* TASK TO CARRY OUT: A complete response lists each line of the data below that includes the word "Immm".

===== STUDY MATERIAL

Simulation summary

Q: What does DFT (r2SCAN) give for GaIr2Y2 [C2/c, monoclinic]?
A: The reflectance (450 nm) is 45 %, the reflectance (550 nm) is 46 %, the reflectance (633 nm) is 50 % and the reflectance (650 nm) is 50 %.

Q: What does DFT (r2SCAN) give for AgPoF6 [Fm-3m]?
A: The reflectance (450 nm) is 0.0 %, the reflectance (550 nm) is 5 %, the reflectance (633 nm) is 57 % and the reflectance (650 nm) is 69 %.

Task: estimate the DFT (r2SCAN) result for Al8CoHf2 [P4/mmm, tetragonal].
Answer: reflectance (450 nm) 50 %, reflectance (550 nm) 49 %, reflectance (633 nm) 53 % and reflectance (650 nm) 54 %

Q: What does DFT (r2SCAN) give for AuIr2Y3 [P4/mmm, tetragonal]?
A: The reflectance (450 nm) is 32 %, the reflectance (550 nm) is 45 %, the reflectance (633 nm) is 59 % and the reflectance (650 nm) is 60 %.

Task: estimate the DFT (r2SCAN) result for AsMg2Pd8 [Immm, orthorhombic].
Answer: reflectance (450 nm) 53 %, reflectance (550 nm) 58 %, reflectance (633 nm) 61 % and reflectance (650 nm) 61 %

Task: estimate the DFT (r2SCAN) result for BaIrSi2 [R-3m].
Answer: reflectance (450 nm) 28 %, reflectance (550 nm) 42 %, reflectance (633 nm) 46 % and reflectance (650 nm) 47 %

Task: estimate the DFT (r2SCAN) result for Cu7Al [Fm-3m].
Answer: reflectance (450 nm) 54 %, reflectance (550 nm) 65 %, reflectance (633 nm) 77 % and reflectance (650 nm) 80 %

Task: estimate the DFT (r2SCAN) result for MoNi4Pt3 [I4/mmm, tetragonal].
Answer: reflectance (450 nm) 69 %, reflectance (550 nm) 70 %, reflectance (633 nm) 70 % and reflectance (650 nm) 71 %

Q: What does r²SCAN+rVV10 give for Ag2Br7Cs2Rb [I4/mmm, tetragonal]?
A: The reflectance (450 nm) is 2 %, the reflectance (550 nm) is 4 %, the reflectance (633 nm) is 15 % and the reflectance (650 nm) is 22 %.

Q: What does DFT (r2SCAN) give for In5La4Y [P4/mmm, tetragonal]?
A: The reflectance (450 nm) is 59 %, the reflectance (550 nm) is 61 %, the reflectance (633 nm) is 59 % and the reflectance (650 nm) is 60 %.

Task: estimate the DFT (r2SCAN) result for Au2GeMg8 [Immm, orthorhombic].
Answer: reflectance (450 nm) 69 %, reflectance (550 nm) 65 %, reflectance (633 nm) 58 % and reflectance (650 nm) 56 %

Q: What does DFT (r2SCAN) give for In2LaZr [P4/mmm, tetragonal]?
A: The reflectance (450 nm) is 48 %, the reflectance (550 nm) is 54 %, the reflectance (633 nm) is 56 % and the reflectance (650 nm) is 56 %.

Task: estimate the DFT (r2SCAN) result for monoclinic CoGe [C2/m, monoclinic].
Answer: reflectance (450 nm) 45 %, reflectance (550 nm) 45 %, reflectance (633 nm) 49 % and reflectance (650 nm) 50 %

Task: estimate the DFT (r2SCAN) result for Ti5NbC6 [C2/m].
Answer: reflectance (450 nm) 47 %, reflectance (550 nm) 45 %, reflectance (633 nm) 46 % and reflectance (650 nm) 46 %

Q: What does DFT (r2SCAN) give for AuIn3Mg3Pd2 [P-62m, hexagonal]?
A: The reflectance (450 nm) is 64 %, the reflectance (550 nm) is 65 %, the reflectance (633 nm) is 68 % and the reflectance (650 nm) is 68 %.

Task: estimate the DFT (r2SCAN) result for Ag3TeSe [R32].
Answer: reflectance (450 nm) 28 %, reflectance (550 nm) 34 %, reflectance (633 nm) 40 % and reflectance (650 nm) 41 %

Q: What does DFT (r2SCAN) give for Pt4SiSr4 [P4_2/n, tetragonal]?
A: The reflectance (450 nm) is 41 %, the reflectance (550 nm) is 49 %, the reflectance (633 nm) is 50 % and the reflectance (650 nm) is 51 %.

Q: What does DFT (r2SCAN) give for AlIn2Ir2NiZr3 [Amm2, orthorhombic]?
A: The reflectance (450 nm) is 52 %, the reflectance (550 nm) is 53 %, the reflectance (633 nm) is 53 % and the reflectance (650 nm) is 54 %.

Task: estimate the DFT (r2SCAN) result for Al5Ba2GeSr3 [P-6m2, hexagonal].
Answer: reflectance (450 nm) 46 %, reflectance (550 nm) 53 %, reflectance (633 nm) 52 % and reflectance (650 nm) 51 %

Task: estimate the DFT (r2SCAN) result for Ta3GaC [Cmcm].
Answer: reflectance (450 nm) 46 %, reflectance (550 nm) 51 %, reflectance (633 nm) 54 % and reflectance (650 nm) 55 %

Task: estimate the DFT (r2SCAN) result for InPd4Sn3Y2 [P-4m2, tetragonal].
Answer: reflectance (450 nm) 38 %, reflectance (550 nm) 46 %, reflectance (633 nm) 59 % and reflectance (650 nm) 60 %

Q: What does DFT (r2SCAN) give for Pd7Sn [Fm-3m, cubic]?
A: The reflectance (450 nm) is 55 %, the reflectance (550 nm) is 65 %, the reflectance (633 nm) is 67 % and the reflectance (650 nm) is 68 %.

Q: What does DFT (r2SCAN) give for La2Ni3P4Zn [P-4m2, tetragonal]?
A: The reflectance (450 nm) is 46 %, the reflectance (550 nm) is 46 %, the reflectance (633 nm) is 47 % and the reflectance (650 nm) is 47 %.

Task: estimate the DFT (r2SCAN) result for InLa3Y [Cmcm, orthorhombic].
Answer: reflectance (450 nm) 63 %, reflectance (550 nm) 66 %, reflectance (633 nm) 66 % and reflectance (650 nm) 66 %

==========

* SOLUTION FOR THIS TASK:
Task: estimate the DFT (r2SCAN) result for AsMg2Pd8 [Immm, orthorhombic].
Task: estimate the DFT (r2SCAN) result for Au2GeMg8 [Immm, orthorhombic].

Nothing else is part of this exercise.